__PROBLEM REQUIREMENTS__
Starting at the line that holds "With r2SCAN, we obtain for GdY3Au4" and stopping at the line that holds "Calculations on Tl2BaCdF6", restate the records below word for word, with both of those lines included.

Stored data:
----

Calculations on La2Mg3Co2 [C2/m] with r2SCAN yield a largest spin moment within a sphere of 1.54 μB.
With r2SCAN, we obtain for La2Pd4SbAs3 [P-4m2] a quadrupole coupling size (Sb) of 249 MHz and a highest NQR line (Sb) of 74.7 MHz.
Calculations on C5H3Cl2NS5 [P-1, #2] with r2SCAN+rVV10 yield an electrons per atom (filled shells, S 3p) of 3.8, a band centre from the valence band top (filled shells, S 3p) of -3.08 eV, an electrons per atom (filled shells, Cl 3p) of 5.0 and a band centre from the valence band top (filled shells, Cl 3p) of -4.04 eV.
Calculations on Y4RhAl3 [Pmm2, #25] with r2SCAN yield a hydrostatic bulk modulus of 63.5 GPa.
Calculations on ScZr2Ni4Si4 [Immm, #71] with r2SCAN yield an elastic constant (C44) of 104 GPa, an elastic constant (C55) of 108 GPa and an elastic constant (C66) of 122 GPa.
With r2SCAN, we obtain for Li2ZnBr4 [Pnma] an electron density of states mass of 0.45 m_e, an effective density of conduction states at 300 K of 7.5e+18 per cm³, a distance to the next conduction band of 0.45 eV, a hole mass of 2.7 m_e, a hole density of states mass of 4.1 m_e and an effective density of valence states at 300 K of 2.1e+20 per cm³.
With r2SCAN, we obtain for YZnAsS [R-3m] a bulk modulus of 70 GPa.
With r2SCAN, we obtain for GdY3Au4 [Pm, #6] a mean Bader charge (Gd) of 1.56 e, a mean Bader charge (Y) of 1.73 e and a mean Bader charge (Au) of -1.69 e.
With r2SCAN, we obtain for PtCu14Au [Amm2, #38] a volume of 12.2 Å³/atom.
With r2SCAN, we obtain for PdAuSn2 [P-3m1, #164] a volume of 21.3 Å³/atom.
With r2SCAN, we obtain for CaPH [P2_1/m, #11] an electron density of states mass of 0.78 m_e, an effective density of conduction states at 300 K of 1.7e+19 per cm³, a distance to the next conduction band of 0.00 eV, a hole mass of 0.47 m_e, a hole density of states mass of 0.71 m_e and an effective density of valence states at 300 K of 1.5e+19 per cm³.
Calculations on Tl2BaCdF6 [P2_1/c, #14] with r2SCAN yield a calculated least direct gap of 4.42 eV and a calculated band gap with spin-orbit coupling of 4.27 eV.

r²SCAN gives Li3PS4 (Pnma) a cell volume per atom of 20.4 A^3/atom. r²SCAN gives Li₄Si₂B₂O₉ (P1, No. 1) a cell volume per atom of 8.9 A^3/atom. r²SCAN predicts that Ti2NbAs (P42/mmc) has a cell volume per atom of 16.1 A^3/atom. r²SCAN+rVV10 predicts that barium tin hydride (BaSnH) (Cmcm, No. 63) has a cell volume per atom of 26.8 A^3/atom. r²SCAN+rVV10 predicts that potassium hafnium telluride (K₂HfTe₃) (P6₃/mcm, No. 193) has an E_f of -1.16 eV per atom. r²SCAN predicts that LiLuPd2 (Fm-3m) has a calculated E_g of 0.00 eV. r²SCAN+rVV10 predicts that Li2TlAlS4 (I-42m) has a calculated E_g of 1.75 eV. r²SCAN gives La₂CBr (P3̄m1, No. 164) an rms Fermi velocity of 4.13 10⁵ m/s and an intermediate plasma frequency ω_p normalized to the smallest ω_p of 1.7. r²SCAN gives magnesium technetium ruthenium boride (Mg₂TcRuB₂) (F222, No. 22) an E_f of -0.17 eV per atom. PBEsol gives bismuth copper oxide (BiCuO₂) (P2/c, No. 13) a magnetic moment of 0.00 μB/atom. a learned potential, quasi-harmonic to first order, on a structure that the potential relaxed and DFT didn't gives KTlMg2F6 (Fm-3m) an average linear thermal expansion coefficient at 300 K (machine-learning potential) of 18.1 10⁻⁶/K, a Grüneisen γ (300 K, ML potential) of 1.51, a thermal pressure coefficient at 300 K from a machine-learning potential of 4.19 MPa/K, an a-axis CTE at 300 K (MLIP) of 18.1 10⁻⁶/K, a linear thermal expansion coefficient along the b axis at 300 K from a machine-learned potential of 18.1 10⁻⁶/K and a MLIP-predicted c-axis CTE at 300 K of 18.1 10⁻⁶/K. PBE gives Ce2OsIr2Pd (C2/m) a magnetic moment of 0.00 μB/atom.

----

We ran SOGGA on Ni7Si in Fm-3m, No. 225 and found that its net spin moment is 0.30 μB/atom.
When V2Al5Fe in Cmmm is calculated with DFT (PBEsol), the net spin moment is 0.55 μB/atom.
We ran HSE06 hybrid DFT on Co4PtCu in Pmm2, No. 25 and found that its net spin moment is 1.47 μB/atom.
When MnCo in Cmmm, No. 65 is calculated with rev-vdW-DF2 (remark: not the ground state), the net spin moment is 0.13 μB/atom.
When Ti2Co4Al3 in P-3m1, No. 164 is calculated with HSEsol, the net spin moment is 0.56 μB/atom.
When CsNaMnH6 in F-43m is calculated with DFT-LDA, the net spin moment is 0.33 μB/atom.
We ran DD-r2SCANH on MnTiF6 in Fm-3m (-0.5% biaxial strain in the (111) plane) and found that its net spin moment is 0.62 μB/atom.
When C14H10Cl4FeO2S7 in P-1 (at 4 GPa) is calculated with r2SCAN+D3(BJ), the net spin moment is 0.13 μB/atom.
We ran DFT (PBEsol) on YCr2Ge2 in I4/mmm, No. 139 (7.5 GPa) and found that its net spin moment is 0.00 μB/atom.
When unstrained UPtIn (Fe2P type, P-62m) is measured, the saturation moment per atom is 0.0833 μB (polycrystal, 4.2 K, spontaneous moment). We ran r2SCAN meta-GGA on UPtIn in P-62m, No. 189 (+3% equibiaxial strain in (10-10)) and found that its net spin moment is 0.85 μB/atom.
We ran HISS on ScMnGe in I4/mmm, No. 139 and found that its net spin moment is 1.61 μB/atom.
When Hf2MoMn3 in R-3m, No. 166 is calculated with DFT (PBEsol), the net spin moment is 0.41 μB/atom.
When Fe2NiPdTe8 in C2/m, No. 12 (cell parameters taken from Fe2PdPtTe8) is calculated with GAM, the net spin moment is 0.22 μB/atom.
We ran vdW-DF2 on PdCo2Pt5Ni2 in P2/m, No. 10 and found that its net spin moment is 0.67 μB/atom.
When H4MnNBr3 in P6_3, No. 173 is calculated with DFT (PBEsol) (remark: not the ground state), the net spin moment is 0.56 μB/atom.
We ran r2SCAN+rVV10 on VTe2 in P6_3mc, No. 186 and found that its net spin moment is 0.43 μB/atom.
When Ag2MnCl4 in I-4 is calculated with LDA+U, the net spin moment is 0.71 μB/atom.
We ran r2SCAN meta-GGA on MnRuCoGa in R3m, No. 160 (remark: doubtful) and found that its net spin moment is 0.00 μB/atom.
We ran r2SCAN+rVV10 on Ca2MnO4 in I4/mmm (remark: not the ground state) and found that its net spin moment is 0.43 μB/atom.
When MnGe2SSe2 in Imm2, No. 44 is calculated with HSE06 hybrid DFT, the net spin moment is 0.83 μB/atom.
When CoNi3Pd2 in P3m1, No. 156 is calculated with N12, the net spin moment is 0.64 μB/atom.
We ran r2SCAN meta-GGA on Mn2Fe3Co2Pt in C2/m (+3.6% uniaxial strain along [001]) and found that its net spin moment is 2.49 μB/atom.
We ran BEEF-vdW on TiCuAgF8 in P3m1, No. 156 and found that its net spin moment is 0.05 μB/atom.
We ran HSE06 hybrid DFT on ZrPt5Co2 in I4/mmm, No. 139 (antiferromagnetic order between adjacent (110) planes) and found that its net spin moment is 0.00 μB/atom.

----

__WORKED SOLUTION__
With r2SCAN, we obtain for GdY3Au4 [Pm, #6] a mean Bader charge (Gd) of 1.56 e, a mean Bader charge (Y) of 1.73 e and a mean Bader charge (Au) of -1.69 e.
With r2SCAN, we obtain for PtCu14Au [Amm2, #38] a volume of 12.2 Å³/atom.
With r2SCAN, we obtain for PdAuSn2 [P-3m1, #164] a volume of 21.3 Å³/atom.
With r2SCAN, we obtain for CaPH [P2_1/m, #11] an electron density of states mass of 0.78 m_e, an effective density of conduction states at 300 K of 1.7e+19 per cm³, a distance to the next conduction band of 0.00 eV, a hole mass of 0.47 m_e, a hole density of states mass of 0.71 m_e and an effective density of valence states at 300 K of 1.5e+19 per cm³.
Calculations on Tl2BaCdF6 [P2_1/c, #14] with r2SCAN yield a calculated least direct gap of 4.42 eV and a calculated band gap with spin-orbit coupling of 4.27 eV.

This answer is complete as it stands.